### ABOUT THIS TASK
Every line from the beginning of the records below up to the one holding "SrCdAsH, P3m1, -, r2SCAN, magnetic" should be quoted exactly; leave out the rest.

(Collection entries)

***

First-principles data

compound, space group, case, theory, result, lab value
NbC2O4, Cm, -, r2SCAN+rVV10, magnetic moment 0.00 μB per atom, -
BaGe3, P6_3/mmc, -, r2SCAN, magnetic moment 0.00 μB per atom, -
ZnSn4O2(BO3)2, P-4, -, r2SCAN, heat of formation -1.71 eV/atom, -
Hf4Al3, P6/mmm, -, r2SCAN, mass density 9.89 g cm⁻³; energy relative to the most stable decomposition products -44 meV/atom; energy of cohesion 5.62 eV/atom; DOS at the Fermi level 0.33 per eV per atom, density = 9.844 g/cm³ (X-ray)
SrAcTl2, Amm2, -, PBEsol with the coupling to phonons, electronic specific heat coefficient γ 13.40 mJ/(mol K²), -
CeNiSi2, Cmcm, -, r2SCAN, mass density 6.25 g cm⁻³; energy relative to the most stable decomposition products -40 meV/atom; energy of cohesion 5.34 eV/atom; DOS at the Fermi level 0.94 per eV per atom, "density = 6.12 g/cm³ (CeNiSi2 type, X-ray density, X-ray diffraction)"
SrCdAsH, P3m1, -, r2SCAN, magnetic moment 0.00 μB per atom, -
TaPt, P4/mmm, -, PBEsol, electron-phonon resistivity at room temperature along the direction of highest conductivity 10.02 μΩ cm; ratio of the largest to the smallest principal resistivity 1.02; ρ_ph(77 K) from Ziman's resistivity formula 1.68 μΩ cm; temperature coefficient of the phonon-limited resistivity at room temperature 0.36 % per K; Drude scattering time τ at room temperature 11.2 fs; ħω_p (PBEsol) 6.58 eV, -
LaIr2Ge2, I4/mmm, -, linear response in PBEsol, electron-phonon coupling constant λ 0.26, -
Cu2HgSn3S8, R-3m, temperature: 300, "Boltzmann equation in PET-MAD, on a structure that the potential relaxed and DFT didn't", "average κ_L at room temperature (MLIP, BTE) 1.57 W/m-K; lattice contribution to the thermal conductivity at room temperature, maximum over all directions (Boltzmann transport, machine-learnt potential) 1.96 W/m-K; lattice thermal conductivity along the least conductive direction at room temperature (BTE, machine-learned potential) 0.78 W/m-K; κ_ph anisotropy ratio (max/min, 300 K, MLFF + BTE) 2.53; isotropic average of κ_l at room temperature in the absence of isotopic disorder (MLFF-based Boltzmann transport calculation) 1.58 W/m-K; mean relative phonon linewidth at room temperature (BTE, machine-learning potential) 3.1 %", -
PdAu3, I4/mmm, -, isotropic Eliashberg theory in PBEsol, superconducting critical temperature T_c from the isotropic Eliashberg equations 0.0 K, -
rock-salt ThC, Fm-3m, -, r2SCAN, magnetic moment 0.00 μB per atom, -
SrPo6Te2, P4/nmm, -, PBEsol, heat of formation -0.35 eV/atom, -
Dy2Sc3S6, C2/m, -, "r2SCAN, for the best-conducting or the mean polarisation", lowest plasmon excitation energy (polarization-averaged or polarized along the best-conducting direction) 2.08 eV, -
Li2CoAlO4, R-3m, temperature: 300, "Boltzmann equation in PET-MAD, on a structure that the potential relaxed and DFT didn't", "average κ_L at room temperature (MLIP, BTE) 16.89 W/m-K; lattice contribution to the thermal conductivity at room temperature, maximum over all directions (Boltzmann transport, machine-learnt potential) 22.83 W/m-K; lattice thermal conductivity along the least conductive direction at room temperature (BTE, machine-learned potential) 5.01 W/m-K; κ_ph anisotropy ratio (max/min, 300 K, MLFF + BTE) 4.56; isotropic average of κ_l at room temperature in the absence of isotopic disorder (MLFF-based Boltzmann transport calculation) 17.22 W/m-K; mean relative phonon linewidth at room temperature (BTE, machine-learning potential) 1.7 %", -
ZrCuSb, P63/mmc, -, "r2SCAN, from the optical spectrum", conduction-electron plasma energy 2.57 eV, -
Calculated properties

Task: estimate the PBEsol result for orthorhombic La5Ga [Cmmm, no. 65] (remark: doubtful: it relaxed to a cell whose proportions differ from the given one's by over 8%).
Answer: formation enthalpy -0.16 eV/atom

Q: What does HSE06 give for half-Heusler TiCoAs?
A: The computed smallest valence-to-conduction band gap at the same k-point is 2.691 eV.

Task: estimate the r²SCAN result for orthorhombic ScNi4Al [Cmmm, no. 65].
Answer: formation enthalpy -0.48 eV/atom

Task: estimate the r²SCAN result for rhombohedral TiVMo2O6 [R3, no. 146] (+3.6% biaxial strain in the (0001) plane, other dimensions held) (remark: doubtful: the cells may be in different spin or electronic states, so their differences needn't come from the stated change; without LO-TO splitting).
Answer: highest optical phonon frequency at Γ 513 cm^-1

Simulation summary

| formula | symmetry | functional | refractive index at 589 nm (at 32° from a) | refractive index at 589 nm (at 41° from c) | refractive index at 589 nm (along b) |
|---|---|---|---|---|---|
| C₄H₄O₄ | Pc | r²SCAN+rVV10 shifted to the HSE06 gap | 1.44 | 1.71 | 1.98 |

{"formula": "Y4PdPt5", "sg": "#12", "xc": "DFT (r2SCAN)", "DOS at the Fermi level (SOC included) [per eV per atom]": 0.55}
{"formula": "Y2PtAl3", "sg": "P63/mmc", "xc": "DFT (r2SCAN)", "DOS at the Fermi level (SOC included) [per eV per atom]": 0.76, "binding energy per atom relative to free atoms (SOC included) [eV atom⁻¹]": 4.88}
{"formula": "DyScSb", "sg": "#129", "xc": "r2SCAN+rVV10", "remark": "4f levels left out", "DOS at the Fermi level (SOC included) [per eV per atom]": 0.63}
{"formula": "VFeNiIr", "sg": "#47", "xc": "DFT (r2SCAN)", "DOS at the Fermi level (SOC included) [per eV per atom]": 0.48, "binding energy per atom relative to free atoms (SOC included) [eV atom⁻¹]": 5.38}
{"formula": "Zr2Ta4Sn3C3", "sg": "#15", "xc": "DFT (r2SCAN)", "DOS at the Fermi level (SOC included) [per eV per atom]": 0.53}
{"formula": "Sc6Cu2Au", "sg": "Immm", "xc": "DFT (r2SCAN)", "DOS at the Fermi level (SOC included) [per eV per atom]": 0.78}
{"formula": "NiPt", "sg": "#35", "xc": "DFT (r2SCAN)", "DOS at the Fermi level (SOC included) [per eV per atom]": 1.00, "binding energy per atom relative to free atoms (SOC included) [eV atom⁻¹]": 4.92}
{"formula": "Mo2Rh6Pt", "sg": "C2/m", "xc": "DFT (r2SCAN)", "DOS at the Fermi level (SOC included) [per eV per atom]": 0.90}
{"formula": "AgIn6Sn3", "sg": "#11", "xc": "DFT (r2SCAN)", "DOS at the Fermi level (SOC included) [per eV per atom]": 0.40}
{"formula": "VFe2Pt", "sg": "#123", "xc": "DFT (r2SCAN)", "DOS at the Fermi level (SOC included) [per eV per atom]": 0.63, "binding energy per atom relative to free atoms (SOC included) [eV atom⁻¹]": 5.06}
{"formula": "PtZnGe", "sg": "#129", "xc": "DFT (r2SCAN)", "DOS at the Fermi level (SOC included) [per eV per atom]": 0.28}
{"formula": "Sr2Pt4AuSi3", "sg": "P-4m2", "xc": "DFT (r2SCAN)", "DOS at the Fermi level (SOC included) [per eV per atom]": 0.46}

Computed values

At the r²SCAN level, orthorhombic Ta$_2$CoP (Amm2) shows a states at the Fermi level of 0.80 per eV per atom.

According to r²SCAN+rVV10, tetragonal NiTh$_5$Se$_4$ (I4/m) has a states at the Fermi level of 0.65 per eV per atom.

At the r²SCAN level, cubic CaLaCuGa (F-43m) shows a states at the Fermi level of 0.73 per eV per atom.

According to r²SCAN, orthorhombic Y$_2$MnSi (Amm2) has a states at the Fermi level of 0.73 per eV per atom.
First-principles data

- Rb<sub>3</sub>Ac<sub>2</sub>Ta<sub>3</sub>O<sub>12</sub> in R3, #146: r²SCAN enthalpy of formation -3.0 eV/atom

Simulation summary

* MgCdZnS3 in C2221: DFT-r2SCAN (remark: doubtful: it includes the strain energy of another functional's geometry) energy of mixing from Cd2ZnS3 and Mg2ZnS3 in the I-4m2 structure -1.050 meV/atom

Computed values

Q: What does LDA give for polar Pca2₁ HfO2 containing Ba on 3.12% of cation sites together with compensating O-site vacancies on 1.56% of O sites ((111) film at +2% biaxial strain, one quasi-random Hf31BaO63 cell) (remark: not checked against measurements)?
A: The theoretical electronic band gap (counting any defect levels) is 3.95 eV.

At the r2SCAN+U level, AcAl2CrO6 (C2/c) shows a nearest-neighbour bond length d(Al–O) of 1.75 angstrom, a nearest-neighbour bond length d(Cr–O) of 2.01 angstrom and a nearest-neighbour bond length d(Ac–O) of 2.56 angstrom.
At the r2SCAN level, hexagonal SnTa₃S₈ (P6₃mc) shows a nearest-neighbour bond length d(Ta–S) of 2.40 angstrom and a nearest-neighbour bond length d(Sn–S) of 2.64 angstrom.
At the r2SCAN level, CaYCu2Si2 (P-3m1) shows a nearest-neighbour bond length d(Cu–Si) of 2.34 angstrom, a nearest-neighbour bond length d(Y–Si) of 3.05 angstrom and a nearest-neighbour bond length d(Ca–Cu) of 3.15 angstrom.
At the r2SCAN+U level, orthorhombic CaNiSbO(PO₄)₂ (Pnma) shows a nearest-neighbour bond length d(P–O) of 1.52 angstrom, a nearest-neighbour bond length d(Sb–O) of 1.91 angstrom, a nearest-neighbour bond length d(Ni–O) of 2.06 angstrom and a nearest-neighbour bond length d(Ca–O) of 2.33 angstrom.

PBEsol+DMFT on the frontier bands at 600 K with J = 0.64 eV, paramagnetic predicts that CaLaV2O6 (space group R32) (j: 0.64, bands: pbesol, kelvin: 600) has a paramagnet's gap by DMFT on the frontier bands of 0.0 eV, a mass enhancement by DMFT on the frontier bands of 2.6, an electronic heat capacity coefficient γ by DMFT on the frontier bands, per formula unit of 30.0 mJ/(mol K²), a paramagnet's lasting local moment along one axis by DMFT on the frontier bands of 1 μB and an instantaneous local moment along one axis by DMFT on the frontier bands of 1.45 μB.
PBEsol+DMFT on the frontier bands at 600 K, paramagnetic predicts that AgTiF6 (space group P-1) (kelvin: 600) has a paramagnet's gap by DMFT on the frontier bands of 3.0 eV, a paramagnet's lasting local moment along one axis by DMFT on the frontier bands of 1 μB and an instantaneous local moment along one axis by DMFT on the frontier bands of 1 μB.
r2SCAN+DMFT on the frontier bands at 600 K, paramagnetic gives Li2CrF6 (space group P4_2/mnm) (bands: r2scan, kelvin: 600) a paramagnet's gap by DMFT on the frontier bands of 5.4 eV and a paramagnet's lasting local moment along one axis by DMFT on the frontier bands of 2 μB.
PBEsol+DMFT on the frontier bands at 600 K, paramagnetic predicts that Cu3Hg(OH)6Cl2 (space group R-3m) (kelvin: 600) has a paramagnet's gap by DMFT on the frontier bands of 2.2 eV, a paramagnet's lasting local moment along one axis by DMFT on the frontier bands of 1 μB and an instantaneous local moment along one axis by DMFT on the frontier bands of 0.99 μB.
r2SCAN+DMFT on the frontier bands at 600 K, paramagnetic gives SrMn2O4 (space group Ama2) (bands: r2scan, kelvin: 600) a paramagnet's gap by DMFT on the frontier bands of 4.2 eV and a paramagnet's lasting local moment along one axis by DMFT on the frontier bands of 4 μB.
PBEsol+DMFT on the frontier bands at 600 K, paramagnetic predicts that MnB2O4 (space group C2/c) (kelvin: 600) has a paramagnet's gap by DMFT on the frontier bands of 6.1 eV, a paramagnet's lasting local moment along one axis by DMFT on the frontier bands of 5 μB and an instantaneous local moment along one axis by DMFT on the frontier bands of 4.99 μB.
r2SCAN+DMFT on the frontier bands at 600 K, paramagnetic predicts that LiCuO2 (space group Fd-3m) (bands: r2scan, kelvin: 600) has a paramagnet's gap by DMFT on the frontier bands of 2.7 eV and a paramagnet's lasting local moment along one axis by DMFT on the frontier bands of 2 μB.
r2SCAN+DMFT on the frontier bands at 600 K, paramagnetic gives YCrO4 (space group I41/amd) (bands: r2scan, kelvin: 600) a paramagnet's gap by DMFT on the frontier bands of 2.8 eV, a paramagnet's lasting local moment along one axis by DMFT on the frontier bands of 1 μB and an instantaneous local moment along one axis by DMFT on the frontier bands of 1 μB.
Simulation summary

Crystal  Space group  Theory  Voigt–Reuss–Hill shear modulus [GPa]  Polycrystalline Young's modulus (Hill) [GPa]  Poisson's ratio from the Hill-averaged bulk and shear moduli  Longitudinal wave speed cL in a polycrystal [km/s]  Aggregate shear-wave velocity VS [km/s]  Debye temperature derived from elastic moduli [K]
orthorhombic CaPdNi intermetallic  Imma, No. 74  SevenNet-0 (machine-learned potential)  28.72  77.76  0.354  4.394  2.089  270.7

DFT results

compound & space group & theory & remark & mixing energy relative to Pb8Se3Te5 and Pb8Se3S5 in the P2/m structure [meV/atom] \\
\hline
Pb8Se3Te2S3 & P2/m & DFT (PBEsol) & doubtful: the cell and its end members may not have kept one structure & 33.44 \\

| compound | symmetry | case | method | remark | result |
|---|---|---|---|---|---|
| hexagonal MgLaCu | P$\bar{6}$2m, No. 189 | (10$\bar{1}$0)-oriented surface, 19.8 Å thick | r2SCAN+SOC | - | density of states within about 0.2 eV of the Fermi energy 0.933 states/eV per atom |
| La$_2$Sc | - | (110)-oriented film, ~10 Å thick | vdW-DF | - | density of states within about 0.2 eV of the Fermi energy 2.117 states/eV per atom |
| rhombohedral PtPd$_2$Ge$_4$ | R$\bar{3}$m, No. 166 | (11$\bar{2}$0)-oriented surface, 7.9 Å thick | GGA-PBEsol | - | density of states within about 0.2 eV of the Fermi energy 0.506 states/eV per atom |
| Mg$_2$PdSn$_2$ | - | (101)-oriented film, slab thickness of about 9 Å, indexed in the ordered cell, Mg atoms nearest the surface replaced with Zn | HSE06 hybrid DFT | - | density of states within about 0.2 eV of the Fermi energy 0.185 states/eV per atom |
| tetragonal Ir$_3$Zn | I4/mmm, No. 139 | - | HSE06 hybrid DFT | - | density of states within about 0.2 eV of the Fermi energy 0.427 states/eV per atom; average v$_F$ 5.765 10⁵ m/s |
| Sc5CoGa4 | P4/mmm | (110) surface, 6.8 Å film | r2SCAN meta-GGA | - | density of states within about 0.2 eV of the Fermi energy 0.691 states/eV per atom; degree of spin polarisation around E$_F$ 3.44 %; max. atomic spin moment m$_s$ 1.565 μ_B |
| LuFe$_4$Ge$_2$ | - | (100)-oriented film, ca. 10 Å thick, outermost germanium exchanged for tin | r2SCAN meta-GGA | - | density of states within about 0.2 eV of the Fermi energy 0.804 states/eV per atom; degree of spin polarisation around E$_F$ -18.00 %; max. atomic spin moment m$_s$ 2.742 μ_B |
| tetragonal ZrTiSn | P4/nmm, No. 129 | - | r2SCAN+SOC | - | density of states within about 0.2 eV of the Fermi energy 0.901 states/eV per atom |
| monoclinic ordered WGe$_{0.5}$Si$_{1.5}$ | P2$_1$/m, No. 11 | (010)-oriented surface, 9.1 Å thick | HSE03+SOC | doubtful | density of states within about 0.2 eV of the Fermi energy 0.410 states/eV per atom |
| YNbSn | P4/nmm | (100) surface, 8.3 Å film | HISS | doubtful | density of states within about 0.2 eV of the Fermi energy 0.389 states/eV per atom |
| CaCu2GaGe | Imm2 | - | optB88-vdW | - | density of states within about 0.2 eV of the Fermi energy 0.385 states/eV per atom |
| Ni8P | I4/mmm | (101) surface, 9.4 Å film | WC | - | density of states within about 0.2 eV of the Fermi energy 1.442 states/eV per atom; degree of spin polarisation around E$_F$ -51.85 %; max. atomic spin moment m$_s$ 0.436 μ_B |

formula & case & functional & remark & result \\
\hline
amorphous Al2O3 on amorphous In3GaZn2O8 & O atom (bonded to 1 Ga at 1.88 Å, 2 Zn at 1.95 to 2.05 Å and 1 In at 2.31 Å; 5.3 Å from the defect's centre; 6.9 Å into the amorphous In3GaZn2O8 from the interface) at an O vacancy with added 2 F (charge 0; 6.6 Å into the amorphous In3GaZn2O8 from the interface) in a stack & PBEsol ΔSCF on HSE06 geometries & atoms' shifts narrowly missed their lab check; one small model of the interface; includes a wider rearrangement of the stack & core-level O 1s binding-energy shift (relative to the same atom without the defect) 0.65 eV; initial-state part of the O 1s shift (relative to the same atom without the defect) 0.81 eV; final-state (screening) part of the O 1s shift (relative to the same atom without the defect) -0.16 eV \\
low-density amorphous InGaZnO$_4$ (4.75 g/cm³) & O atom (neighbours Ga at 1.91 Å (which has 4 O), In at 2.05 Å (5 O), In at 2.25 Å (5 O), In at 2.65 Å (6 O)), defect-free, quenched sample 2 & HSE06 ΔSCF on r²SCAN geometries & not checked against measurements; a learned potential made the glass & core-level O 1s binding-energy shift (relative to its element's mean in the defect-free film) -0.04 eV \\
{"formula": "ordered Mg0.5Zn0.25Cd0.25Te", "sg": "Pm", "case": "-1.2% biaxial strain in the (001) plane", "xc": "r2SCAN meta-GGA", "ΔE vs. the undeformed cell [meV atom⁻¹]": 1.924, "average in-plane stress (σxx + σyy)/2 (tensile > 0) [GPa]": -0.786}
{"formula": "InSi2", "sg": "R-3m", "xc": "r2SCAN meta-GGA", "mass per unit volume [g/cm^3]": 4.458, "avg. NN distance rNN [angstrom]": 2.597, "lattice constant a [angstrom]": 3.733, "c-axis length [angstrom]": 15.83, "mean distance d_avg of the 7 nearest atoms from the Si site [angstrom]": 2.768}
{"formula": "Rb2Cs2HgP2 (rubidium cesium mercury phosphide)", "sg": "R-3m", "xc": "DFT (PBEsol)", "formation energy per atom [eV per atom]": -0.4}
{"formula": "1T-SiTe2", "case": "+1% uniaxial strain along [11-20]", "xc": "rVV10", "calculated bandgap energy [eV]": 0.0}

Simulation summary

Pm-3m SrMg(110) on P4mm PbTiO3(100)
functional: r²SCAN+rVV10
closest atomic contact across the interface: 2.03 Å
interfacial dipole energy: -0.51 eV

GaAs (001)/ZrN interface
functional: r²SCAN
specific interfacial energy: 1.37 J/m²

Mg on GaN(000-1)
functional: r²SCAN
specific interfacial energy: -1.03 J/m²

Pnma SrCaSn(101) on Cmce Ta3I7(110)
functional: r²SCAN+rVV10 with HSE06 band edges
valence band offset of SrCaSn with respect to Ta<sub>3</sub>I<sub>7</sub>: 0.49 eV
conduction band offset of SrCaSn with respect to Ta<sub>3</sub>I<sub>7</sub>: -0.14 eV

film of ScYO<sub>3</sub> on 1L WSe<sub>2</sub>
functional: dielectric-dependent PBE0
remark: a learned potential made the glass; this method failed its lab check
calculated insulator band gap: 5.879 eV

interfacial antimony impurity on silicon lattice sites, ZrSi(001) on Si(111), 0.49×10¹⁴ per cm²
functional: r²SCAN
remark: the contact is strongly strained; an idealized interface; this method failed its lab check
interfacial segregation energy (Si bulk reference): -0.98 eV
segregation energy from bulk ZrSi: -1.59 eV

P4/nmm AgLaOS(001) on Fd-3m ZnGa2O4(100)
functional: r²SCAN+rVV10
closest atomic contact across the interface: 2.28 Å
interfacial dipole energy: -0.58 eV

4H-SiC (000-1)/ScB<sub>12</sub> interface
functional: r²SCAN
specific interfacial energy: 1.42 J/m²

Al<sub>0.3125</sub>Ga<sub>0.6875</sub>N/In<sub>0.125</sub>Ga<sub>0.875</sub>N heterojunction grown on GaN(0001)
functional: HSE06 + SOC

***

### RESULT
First-principles data

compound, space group, case, theory, result, lab value
NbC2O4, Cm, -, r2SCAN+rVV10, magnetic moment 0.00 μB per atom, -
BaGe3, P6_3/mmc, -, r2SCAN, magnetic moment 0.00 μB per atom, -
ZnSn4O2(BO3)2, P-4, -, r2SCAN, heat of formation -1.71 eV/atom, -
Hf4Al3, P6/mmm, -, r2SCAN, mass density 9.89 g cm⁻³; energy relative to the most stable decomposition products -44 meV/atom; energy of cohesion 5.62 eV/atom; DOS at the Fermi level 0.33 per eV per atom, density = 9.844 g/cm³ (X-ray)
SrAcTl2, Amm2, -, PBEsol with the coupling to phonons, electronic specific heat coefficient γ 13.40 mJ/(mol K²), -
CeNiSi2, Cmcm, -, r2SCAN, mass density 6.25 g cm⁻³; energy relative to the most stable decomposition products -40 meV/atom; energy of cohesion 5.34 eV/atom; DOS at the Fermi level 0.94 per eV per atom, "density = 6.12 g/cm³ (CeNiSi2 type, X-ray density, X-ray diffraction)"
SrCdAsH, P3m1, -, r2SCAN, magnetic moment 0.00 μB per atom, -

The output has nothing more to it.